◆ **What the task requires**: Starting at the first line of the entries below, output every line exactly, up to and including the line with "largely disordered IrZr".

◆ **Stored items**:
Calculated properties

Formula & System & Theory & Remark & Result & measured \\
\hline
amorphous SiO2/largely crystalline HfO2 with an oxide layer whose cations are 75% Sn and 25% Nd & - & DFT-r2SCAN & a learned potential made the glass & threshold-voltage change (ΔV_TH) -0.174 V; change in thickness on adding the layer 2.740 angstrom; E_form per cation w.r.t. crystalline oxide 0.425 eV & - \\
4H-SiC covered by Si0.7Zn0.3O1.7 & - & r²SCAN with hybrid band edges & a learned potential made the glass; this method failed a lab check: barrier for electrons & electron tunneling barrier 1.40 eV & - \\
YSn3 contact to Ge (110) & - & r²SCAN with HSE06 band edges & this method failed its lab check & Schottky barrier height for electrons 0.39 eV; Schottky barrier height for holes 0.26 eV & - \\
ZrGe2 contact to Cd2SeTe (001) & - & DFT-r2SCAN & - & interface energy 0.14 J/m^2 & - \\
CsPbCl3 (110)/cubic CdS (110) interface & - & r²SCAN+rVV10 with HSE06 band edges & - & VBO (CsPbCl3 − CdS) 0.59 eV & - \\
Ni2SbSe2 in bilayer form & - & r²SCAN+rVV10 & - & normal stiffness 83.1 GPa/nm; k_s 28.4 GPa/nm; vertical distance between the layers' facing surface atoms 2.658 angstrom & - \\
ML MoS2/ZrN (100) interface & - & r²SCAN+rVV10 & - & unrelaxed separation energy per unit area 1.228 J/m^2; interlayer distance 2.848 angstrom; contact work function 2.205 eV; vacuum level change (sheet-covered minus bare surface) 2.249 eV & - \\
largely disordered IrZr on a HfO2 substrate, with 4.5 O/nm² at the interface & - & r²SCAN with HSE06 band edges & a learned potential made the glass; doubtful & Schottky barrier height for holes 4.201 eV & - \\
Cr (110)/N-terminated Ti3AlN (111) (antiperovskite structure) & - & r²SCAN+rVV10 & - & separation work 4.12 J/m^2; interfacial work of adhesion (bounded above by 2γ of the metal) 4.12 J/m^2; Young's contact angle 72 deg; interfacial distance 1.20 angstrom & - \\
Ag (111) deposited on rhombohedral Al2O3 (01-12) & - & r²SCAN+rVV10 & - & minimum interfacial distance 2.38 angstrom; interface dipole 0.50 eV & - \\
Nb3Cu on a ZrO2 substrate & - & DFT-r2SCAN & a learned potential made the glass; this method failed a lab check: effective work function on HfO₂ & effective gate work function φ_m,eff 3.945 eV & - \\
Sr4As2O (001) deposited on Si3Ge (110) [diamond structure (100)] & - & r²SCAN+rVV10 & - & ideal work of separation (W_sep) 1.18 J/m^2; minimum interfacial distance 2.38 angstrom; interface dipole -1.45 eV & - \\
RuGa contact to 3C-SiC (001) & - & DFT-r2SCAN & - & interface energy 1.37 J/m^2 & - \\
In0.3125Al0.5625Ga0.125Sb/In0.3125Ga0.6875Sb on In0.3125Ga0.6875Sb(001) & - & HSE06 + spin-orbit coupling & - & CBO (In0.3125Ga0.6875Sb − In0.3125Al0.5625Ga0.125Sb) -0.638 eV; VBO (In0.3125Al0.5625Ga0.125Sb − In0.3125Ga0.6875Sb) -0.228 eV; calculated E_g(In0.3125Al0.5625Ga0.125Sb) 1.148 eV; calculated E_g(In0.3125Ga0.6875Sb) 0.282 eV & - \\
HfRu on InAs(001) & - & DFT-r2SCAN & - & interface energy 0.88 J/m^2 & - \\
HfRu (110) deposited on YScO3 (100) & - & r²SCAN+rVV10 & - & minimum interfacial distance 2.07 angstrom; interface dipole 1.59 eV & - \\
NiSi2 on Si(111), with segregated Mo & - & r²SCAN with HSE06 band edges & this method failed its lab check & Schottky barrier height for electrons 0.62 eV; Schottky barrier height for holes 0.50 eV & - \\
Cmcm LaRh(001) on Pca21 PtGeSe(010) & - & r²SCAN+rVV10 & this method failed a lab check: work of separation & ideal work of separation (W_sep) 1.83 J/m^2 & - \\
S in place of As or P at the interface of In0.5Ga0.5As on InP(001) & 1.43×10¹⁴ per cm² & DFT-HSE06 & - & energy to transfer the dopant from the InP interior to the interface -0.04 eV; energy to transfer the dopant from the In0.5Ga0.5As interior to the interface -0.06 eV; partition energy in In0.5Ga0.5As relative to InP 0.01 eV & - \\
chlorine interstitial at the NiSi(100)/Si(111) interface & 2D concentration of 1.3×10¹⁴ atoms per cm² & DFT-r2SCAN & another sort of site lies lower; the contact is strongly strained; a lone dopant may differ; an idealized interface; this method failed its lab check & segregation energy relative to bulk silicon -1.41 eV; energy to transfer the dopant from the NiSi interior to the interface -3.44 eV; energy to move the dopant from the silicon interior to the NiSi interior 2.03 eV & - \\
MoNi4 contact to β-Ga2O3 (100) & - & DFT-r2SCAN & - & interface energy 2.39 J/m^2 & - \\
Bi3Se4 (0001) deposited on CoSn2 (100) & - & r²SCAN+rVV10 & - & ideal work of separation (W_sep) 0.42 J/m^2; minimum interfacial distance 2.86 angstrom; contact potential V_c 0.02 eV & - \\
WC (10-10) deposited on trigonal Pr2O3 (0001) & - & r²SCAN+rVV10 & this method failed a lab check: work of separation & ideal work of separation (W_sep) 1.39 J/m^2 & - \\
GaSb/In0.25Al0.75Sb on GaSb(001) & - & HSE06 + spin-orbit coupling & - & CBO (In0.25Al0.75Sb − GaSb) 0.435 eV; VBO (GaSb − In0.25Al0.75Sb) 0.239 eV; calculated E_g(GaSb) 0.589 eV; calculated E_g(In0.25Al0.75Sb) 1.262 eV & - \\
I-42d AgGaS2(101) on Fd-3m Ge(110) & - & r²SCAN+rVV10 with HSE06 band edges & - & VBO (AgGaS2 − Ge) -1.58 eV; CBO (AgGaS2 − Ge) 0.02 eV & - \\
Y2BiO2 (001) deposited on SrNb2O6 (010) & - & r²SCAN+rVV10 & - & minimum interfacial distance 2.35 angstrom; interface dipole 0.76 eV & - \\
Cu (001)/Al2O3 (100) (β-gallia structure) & - & r²SCAN+rVV10 & this method failed a lab check: a work of adhesion's change between two substrates & separation work 0.62 J/m^2; interfacial work of adhesion (bounded above by 2γ of the metal) 0.62 J/m^2; Young's contact angle 134 deg & Cu on Al2O3 (α): work of adhesion 0.475 J/m² (solid metal, hydrogen atmosphere, high temperature, contact angle) \\
CuPd (110)/SrHfO3 (001) (orthorhombic perovskite structure) & - & r²SCAN+rVV10 & this method failed a lab check: a work of adhesion's change between two substrates & separation work 1.36 J/m^2; interfacial work of adhesion (bounded above by 2γ of the metal) 1.36 J/m^2; Young's contact angle 108 deg & - \\
Si–SiGe (37.5% Ge) heterointerface on a (001) Si0.25Ge0.75 substrate & - & HSE06 + spin-orbit coupling & - & CBO (Si0.625Ge0.375 − Si) 0.315 eV; VBO (Si − Si0.625Ge0.375) -0.178 eV; calculated E_g(Si) 0.627 eV; calculated E_g(Si0.625Ge0.375) 0.765 eV & - \\
S substituting for Si at the C49-TiSi2(010)/Si(001) interface & 2D concentration of 1.69×10¹⁴ atoms per cm² & DFT-r2SCAN & a nearly equal site gives another shift; an idealized interface; this method failed its lab check & dopant-induced shift of the electron Schottky barrier -0.04 eV & - \\
LaPt2 (111) deposited on ZnO2H2 (010) & - & r²SCAN+rVV10 & - & minimum interfacial distance 2.43 angstrom; interface dipole -0.83 eV & - \\
TaTe2 (20-1)/InSe (0001) (P-6m2) interface & - & r²SCAN+rVV10 with HSE06 band edges & this method failed a lab check: a barrier's change between two metals on one substrate & Schottky barrier height for electrons 0.39 eV; Schottky barrier height for holes 0.71 eV & - \\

◆ **Expected answer**:
Calculated properties

Formula & System & Theory & Remark & Result & measured \\
\hline
amorphous SiO2/largely crystalline HfO2 with an oxide layer whose cations are 75% Sn and 25% Nd & - & DFT-r2SCAN & a learned potential made the glass & threshold-voltage change (ΔV_TH) -0.174 V; change in thickness on adding the layer 2.740 angstrom; E_form per cation w.r.t. crystalline oxide 0.425 eV & - \\
4H-SiC covered by Si0.7Zn0.3O1.7 & - & r²SCAN with hybrid band edges & a learned potential made the glass; this method failed a lab check: barrier for electrons & electron tunneling barrier 1.40 eV & - \\
YSn3 contact to Ge (110) & - & r²SCAN with HSE06 band edges & this method failed its lab check & Schottky barrier height for electrons 0.39 eV; Schottky barrier height for holes 0.26 eV & - \\
ZrGe2 contact to Cd2SeTe (001) & - & DFT-r2SCAN & - & interface energy 0.14 J/m^2 & - \\
CsPbCl3 (110)/cubic CdS (110) interface & - & r²SCAN+rVV10 with HSE06 band edges & - & VBO (CsPbCl3 − CdS) 0.59 eV & - \\
Ni2SbSe2 in bilayer form & - & r²SCAN+rVV10 & - & normal stiffness 83.1 GPa/nm; k_s 28.4 GPa/nm; vertical distance between the layers' facing surface atoms 2.658 angstrom & - \\
ML MoS2/ZrN (100) interface & - & r²SCAN+rVV10 & - & unrelaxed separation energy per unit area 1.228 J/m^2; interlayer distance 2.848 angstrom; contact work function 2.205 eV; vacuum level change (sheet-covered minus bare surface) 2.249 eV & - \\
largely disordered IrZr on a HfO2 substrate, with 4.5 O/nm² at the interface & - & r²SCAN with HSE06 band edges & a learned potential made the glass; doubtful & Schottky barrier height for holes 4.201 eV & - \\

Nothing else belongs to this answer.